Work instructions: Taking each line of the records in turn, count those containing "compound" and report only the number.

[Collected data entries]
▬▬▬▬▬▬

Computed values

Cd3MgSe3Te [P3m1] / HSE06 hybrid DFT / computed smallest direct gap: 1.592 eV
rhombohedral tungsten disulfide / LDA (VWN) / computed smallest direct gap: 1.827 eV [measured: smallest direct gap = 2.06 eV (3R, 77 K, A exciton transition energy, exciton binding not added)]
monoclinic La4S2TeSeH4 [C2/m], -1.5% biaxial strain parallel to (010) / HSE06 hybrid DFT / computed smallest direct gap: 2.802 eV
tetragonal NaAgCdGeSe4 [I-4], ε = +1% along [100], all other strain components zero / GW (G0W0@HSE06) / computed smallest direct gap: 2.200 eV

First-principles data

We ran rVV10 on a sheet of CaOBr (space group C2/m) (3 layers) and found that its CBM depth below vacuum is 5.0 eV.

We ran PBEsol on a (100)-oriented tetragonal SrScSb surface (space group P4/nmm) (t_film = 4.5 Å) and found that its CBM depth below vacuum is 2.9 eV.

DFT results

crystal & symmetry & case & theory & result \\
\hline
Bi₂SbTe(011̄5) & R3̄m & - & r2SCAN+rVV10 & surface energy σ 0.34 J/m^2 \\
PtAg₅(0001) & P6̄2m & - & DFT (r2SCAN) & H₂S adsorption energy ΔE_ads in the molecular state from r2SCAN -0.55 eV \\
LaNi₂Al₃(110) & Cmcm & non-spin-polarized & DFT (r2SCAN) & surface energy σ 1.53 J/m^2 \\
Ag₈Pd(BC₄N₄)₇(CN)₄ & P1 & - & DFT (r2SCAN) & density ρ 2.19 g/cm³; formation energy with respect to competing phases 602 meV/atom; cohesive energy 5.49 eV atom⁻¹ \\
BaSn(AsO₄)₂ & C2/m & - & DFT (r2SCAN) & volume per atom 15.2 Å³/atom \\
ordered MgTe₀.₇₅Se₀.₂₅ & Pmm2 & - & the study of doping limits (r2SCAN+rVV10, against HSE06's band edges) & n-type Fermi-level limit below E_C -0.40 eV; p-type doping limit relative to the valence band maximum 0.24 eV; doping limit (lesser of n-type and p-type) -0.40 eV \\
Sr23Ca8CrO32 & P4/mmm & - & r2SCAN0 & calculated bandgap energy 3.84 eV \\
Ni₂Pd & I4/mmm & - & DFT (r2SCAN) & compression modulus 201 GPa \\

rev-vdW-DF2 gives Ta in place of one Cu atom 3.7 Å below the Cu(110) surface (remark: this method missed its lab check on pure metals) a substitution energy (Ta taken from solid Ta, Cu returned to solid Cu) of 1.19 eV.
rev-vdW-DF2 gives Mo_Al in the topmost plane of θ-CuAl2(001) (Al termination) (Mo relaxes off the site) (remark: this method missed its lab check on pure metals; run without spin, though it may be magnetic) a substitution energy (Mo taken from solid Mo, Al returned to solid Al) of 1.30 eV and a segregation energy (from the like site 4.7 Å deep, negative if this site is favored) of 0.57 eV.
rev-vdW-DF2 predicts that Ru in place of one Nb atom in the top plane of the Nb(110) surface (remark: this method missed its lab check on pure metals) has a substitution energy (Ru taken from solid Ru, Nb returned to solid Nb) of -0.65 eV and a segregation energy (from the like site 4.6 Å deep, negative if this site is favored) of 0.41 eV.
rev-vdW-DF2 gives Zn in place of one Pd atom 4.5 Å below the Pd(111) surface (remark: this method missed its lab check on pure metals) a substitution energy (Zn taken from solid Zn, Pd returned to solid Pd) of -1.47 eV.
r2SCAN+rVV10 on rescaled rev-vdW-DF2 geometries gives B substituting for one Si atom at a depth of 4.4 Å in Si-terminated tetragonal WSi2(112) (remark: the same calculation in rev-vdW-DF2 missed its lab check on pure metals) a substitution energy (B taken from gaseous BH3 minus 3/2 H2, Si returned to solid Si) of 0.73 eV.
RPBE on rescaled rev-vdW-DF2 geometries predicts that hydrogen incorporated at one Al lattice site 4.0 Å beneath the Al3Ta(110) surface (Al-terminated) (H sits at the side of the vacancy, whose formation is included) (remark: the same calculation in rev-vdW-DF2 missed its lab check on pure metals) has a substitution energy (H taken from gaseous ½ H2, Al returned to solid Al) of 1.85 eV.
r2SCAN+rVV10 on rescaled rev-vdW-DF2 geometries gives the Rh(100) slab with a single In-for-Rh substitution at 3.7 Å depth (remark: the same calculation in rev-vdW-DF2 missed its lab check on pure metals) a substitution energy (In taken from gaseous InH3 minus 3/2 H2, Rh returned to solid Rh) of -2.39 eV.
rev-vdW-DF2 predicts that Ru in place of one Mo atom in the top plane of the stepped Mo(321) surface (remark: this method missed its lab check on pure metals) has a substitution energy (Ru taken from solid Ru, Mo returned to solid Mo) of -0.21 eV and a segregation energy (from the like site 4.0 Å deep, negative if this site is favored) of -0.73 eV.
rev-vdW-DF2 gives C in place of one Ru atom in the top plane of the stepped Ru(10-15) surface (C relaxes off the site) (remark: this method missed its lab check on pure metals) a substitution energy (C taken from gaseous CH4 minus 2 H2, Ru returned to solid Ru) of 1.98 eV and a segregation energy (from the like site 3.9 Å deep, negative if this site is favored) of -2.30 eV.
rev-vdW-DF2 predicts that Mo_Sc in Al3Sc(111) (Al/Sc-terminated, site depth 0.2 Å) (remark: this method missed its lab check on pure metals) has a substitution energy (Mo taken from solid Mo, Sc returned to solid Sc) of 0.71 eV and a segregation energy (from the like site 4.9 Å deep, negative if this site is favored) of -0.76 eV.
rev-vdW-DF2 predicts that a substitutional Ga atom in the top layer of Pt(111) (remark: this method missed its lab check on pure metals) has a substitution energy (Ga taken from gaseous GaH3 minus 3/2 H2, Pt returned to solid Pt) of -3.31 eV and a segregation energy (from the like site 4.6 Å deep, negative if this site is favored) of -0.15 eV.
RPBE on rescaled rev-vdW-DF2 geometries gives As in place of one Al atom in the top plane of the Al/Ni-terminated NiAl(110) surface (remark: the same calculation in rev-vdW-DF2 missed its lab check on pure metals) a substitution energy (As taken from gaseous AsH3 minus 3/2 H2, Al returned to solid Al) of -0.16 eV and a segregation energy (from the like site 4.2 Å deep, negative if this site is favored) of -1.50 eV.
{"compound": "Ba2ScAgO4", "space_group": "P4/mmm, #123", "system": "Ca dopant on a Sc site, 1 of 4 replaced", "method": "SevenNet-0+D3(BJ) (machine-learned potential)", "substitutional energy [eV]": 4.0}
{"compound": "Cu6ZnGa", "space_group": "P-6m2", "system": "Au substituting for Cu (site 1 of 2), 1 in 18", "method": "r2SCAN+SOC", "DOS within ~0.4 eV of EF [states/eV per atom]": 0.281}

▬▬▬▬▬▬

Output of the task: 2